* [Exercise details]: This exercise needs the complete data reproduced exactly.

- - -

Compound; Space group; Case; Method; Remark; Result
Dy₃CdO₂(BH₄)₂Br₄F; P3; -; HSE06; 4f levels left out; calculated Eg^dir 5.18 eV
Co₁₀GeB₃; Fm3̄m; double counting: fixed, kelvin: 600; r2SCAN+DMFT at 600 K with a fixed double counting; -; spectral weight on magnetic ions normalised to the total at the poorer edge of the DMFT energy gap, assigned 0 if there is no gap or a broad band sets it 0.00 %
Co6O7; R-3m; -; r2SCAN+U+rVV10; -; cell volume per atom 9.4 Å^3/atom
V₂Pt; Cmcm; -; r2SCAN; -; "highest magnetic moment on any atom 1.07 μ_B; saturation magnetisation μ_0M_s 0.00 T; absolute value of the spin polarization at EF 0.00 %; energy of the lowest non-ferromagnetic order relative to the ferromagnetic state -22 meV per magnetic atom"
BiCuSnO₂S; P4/nmm; -; DD-r2SCANH with spin-orbit coupling; -; DD-r²SCANH direct–fundamental gap difference Eg,dir − Eg 0.18 eV
B1 calcium oxide; -; -; G0W0 with the Bethe-Salpeter equation (from r2SCAN); -; "lowest direct excitonic transition energy from G₀W₀ and the Bethe–Salpeter equation 6.37 eV; calculated exciton binding energy included in the optical gap 0.53 eV"
Th₂Ge₂AsTe; P4/nmm; -; r2SCAN; -; "shear modulus of elasticity 42 GPa; tensile modulus 109 GPa"
TaRh3Al2; P4/mmm; (103) surface; r2SCAN; -; work function φ 4.92 eV
Ni2Zn2Ge; P-3m1; (10-10) surface, no spin; r2SCAN; -; work function φ 4.62 eV
Ti3As3Te; I-43m; -; PBEsol; -; E_form -0.79 eV per atom
Lu₃TaO₇; C222₁; -; r2SCAN; -; magnetization M 0.00 μ_B/atom
MgTi2B6; C2/m; (001) surface, slab: large; the study of adsorption in BEEF-vdW (on RPBE's structures); -; "BEEF-vdW ensemble uncertainty in the Cl adsorption energy 0.14 eV; BEEF-vdW ensemble spread in ΔE_ads(OH) 0.20 eV; σ_BEEF-vdW(ΔE_ads(Cl) − ΔE_ads(OH)) 0.12 eV"
LiAl₅O₂N₄; Pmc2₁; -; r2SCAN; -; cell volume per atom 10.3 Å^3/atom
GdBS3; Pna21; -; r2SCAN; -; cell volume per atom 19.6 Å^3/atom
Al₇Cr₃Te₁₄; P3̄; -; r2SCAN+rVV10; -; "density ρ 4.88 g/cm³; formation energy with respect to competing phases 33 meV atom⁻¹; cohesive energy of the solid 3.49 eV per atom; Fermi-level density of states 0.20 per eV per atom"
HfZrCN; R3m; -; r2SCAN; -; "density ρ 9.97 g/cm³; formation energy with respect to competing phases 8 meV atom⁻¹; cohesive energy of the solid 7.66 eV per atom; Fermi-level density of states 0.23 per eV per atom"
AlPoI; Pnma; (010) surface; r2SCAN+rVV10; -; surface energy σ 0.11 J m⁻²
LiMg15Al2Te18; P-1; -; r2SCAN; -; magnetization M 0.00 μ_B/atom
La₂CuAlO₆; R3̄; -; r2SCAN; -; magnetization M 0.00 μ_B/atom
CsPd₁₅BS₂; P1; -; r2SCAN; -; cell volume per atom 18.0 Å^3/atom
Os₅Pd₂; R3̄m; (0001) surface; r2SCAN; -; adsorption energy of intact H₂ (r²SCAN) -0.14 eV
CaMgCuH₅; Ama2; -; r2SCAN; -; cell volume per atom 10.2 Å^3/atom
Li2ThTe3; Fddd; (101) surface; r2SCAN; -; surface energy σ 0.36 J m⁻²
Si₂O₃Cl₂; I2₁3; -; HSE06; -; calculated band gap Eg 7.32 eV
barium cyanamide; I4/mcm; (100) surface; r2SCAN; -; surface energy σ 0.62 J m⁻²
LuBiSc2(BO3)4; P1; -; HSE06; -; "calculated Eg^dir 5.46 eV; bandgap calculated with spin–orbit coupling (SOC) 4.48 eV"
Ag₅CuV₂O₈; P1; (011) surface; r2SCAN; -; surface energy σ 0.51 J m⁻²
Cs6Pd3C4; R-3; -; r2SCAN; -; bulk modulus B0 28 GPa
OsIr₂; Immm; (010) surface; r2SCAN+rVV10; -; surface energy σ 3.66 J m⁻²
dicalcium silicate; Pna2₁; -; r2SCAN; -; magnetization M 0.00 μ_B/atom
CoZnGa; P4/nmm; -; r2SCAN; -; "shear modulus of elasticity 48.4 GPa; tensile modulus 130 GPa"
TiCr2B4; Immm; (112) surface; r2SCAN; -; surface energy σ 2.76 J m⁻²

- - -

* [Response for this exercise]:
Compound; Space group; Case; Method; Remark; Result
Dy₃CdO₂(BH₄)₂Br₄F; P3; -; HSE06; 4f levels left out; calculated Eg^dir 5.18 eV
Co₁₀GeB₃; Fm3̄m; double counting: fixed, kelvin: 600; r2SCAN+DMFT at 600 K with a fixed double counting; -; spectral weight on magnetic ions normalised to the total at the poorer edge of the DMFT energy gap, assigned 0 if there is no gap or a broad band sets it 0.00 %
Co6O7; R-3m; -; r2SCAN+U+rVV10; -; cell volume per atom 9.4 Å^3/atom
V₂Pt; Cmcm; -; r2SCAN; -; "highest magnetic moment on any atom 1.07 μ_B; saturation magnetisation μ_0M_s 0.00 T; absolute value of the spin polarization at EF 0.00 %; energy of the lowest non-ferromagnetic order relative to the ferromagnetic state -22 meV per magnetic atom"
BiCuSnO₂S; P4/nmm; -; DD-r2SCANH with spin-orbit coupling; -; DD-r²SCANH direct–fundamental gap difference Eg,dir − Eg 0.18 eV
B1 calcium oxide; -; -; G0W0 with the Bethe-Salpeter equation (from r2SCAN); -; "lowest direct excitonic transition energy from G₀W₀ and the Bethe–Salpeter equation 6.37 eV; calculated exciton binding energy included in the optical gap 0.53 eV"
Th₂Ge₂AsTe; P4/nmm; -; r2SCAN; -; "shear modulus of elasticity 42 GPa; tensile modulus 109 GPa"
TaRh3Al2; P4/mmm; (103) surface; r2SCAN; -; work function φ 4.92 eV
Ni2Zn2Ge; P-3m1; (10-10) surface, no spin; r2SCAN; -; work function φ 4.62 eV
Ti3As3Te; I-43m; -; PBEsol; -; E_form -0.79 eV per atom
Lu₃TaO₇; C222₁; -; r2SCAN; -; magnetization M 0.00 μ_B/atom
MgTi2B6; C2/m; (001) surface, slab: large; the study of adsorption in BEEF-vdW (on RPBE's structures); -; "BEEF-vdW ensemble uncertainty in the Cl adsorption energy 0.14 eV; BEEF-vdW ensemble spread in ΔE_ads(OH) 0.20 eV; σ_BEEF-vdW(ΔE_ads(Cl) − ΔE_ads(OH)) 0.12 eV"
LiAl₅O₂N₄; Pmc2₁; -; r2SCAN; -; cell volume per atom 10.3 Å^3/atom
GdBS3; Pna21; -; r2SCAN; -; cell volume per atom 19.6 Å^3/atom
Al₇Cr₃Te₁₄; P3̄; -; r2SCAN+rVV10; -; "density ρ 4.88 g/cm³; formation energy with respect to competing phases 33 meV atom⁻¹; cohesive energy of the solid 3.49 eV per atom; Fermi-level density of states 0.20 per eV per atom"
HfZrCN; R3m; -; r2SCAN; -; "density ρ 9.97 g/cm³; formation energy with respect to competing phases 8 meV atom⁻¹; cohesive energy of the solid 7.66 eV per atom; Fermi-level density of states 0.23 per eV per atom"
AlPoI; Pnma; (010) surface; r2SCAN+rVV10; -; surface energy σ 0.11 J m⁻²
LiMg15Al2Te18; P-1; -; r2SCAN; -; magnetization M 0.00 μ_B/atom
La₂CuAlO₆; R3̄; -; r2SCAN; -; magnetization M 0.00 μ_B/atom
CsPd₁₅BS₂; P1; -; r2SCAN; -; cell volume per atom 18.0 Å^3/atom
Os₅Pd₂; R3̄m; (0001) surface; r2SCAN; -; adsorption energy of intact H₂ (r²SCAN) -0.14 eV
CaMgCuH₅; Ama2; -; r2SCAN; -; cell volume per atom 10.2 Å^3/atom
Li2ThTe3; Fddd; (101) surface; r2SCAN; -; surface energy σ 0.36 J m⁻²
Si₂O₃Cl₂; I2₁3; -; HSE06; -; calculated band gap Eg 7.32 eV
barium cyanamide; I4/mcm; (100) surface; r2SCAN; -; surface energy σ 0.62 J m⁻²
LuBiSc2(BO3)4; P1; -; HSE06; -; "calculated Eg^dir 5.46 eV; bandgap calculated with spin–orbit coupling (SOC) 4.48 eV"
Ag₅CuV₂O₈; P1; (011) surface; r2SCAN; -; surface energy σ 0.51 J m⁻²
Cs6Pd3C4; R-3; -; r2SCAN; -; bulk modulus B0 28 GPa
OsIr₂; Immm; (010) surface; r2SCAN+rVV10; -; surface energy σ 3.66 J m⁻²
dicalcium silicate; Pna2₁; -; r2SCAN; -; magnetization M 0.00 μ_B/atom
CoZnGa; P4/nmm; -; r2SCAN; -; "shear modulus of elasticity 48.4 GPa; tensile modulus 130 GPa"
TiCr2B4; Immm; (112) surface; r2SCAN; -; surface energy σ 2.76 J m⁻²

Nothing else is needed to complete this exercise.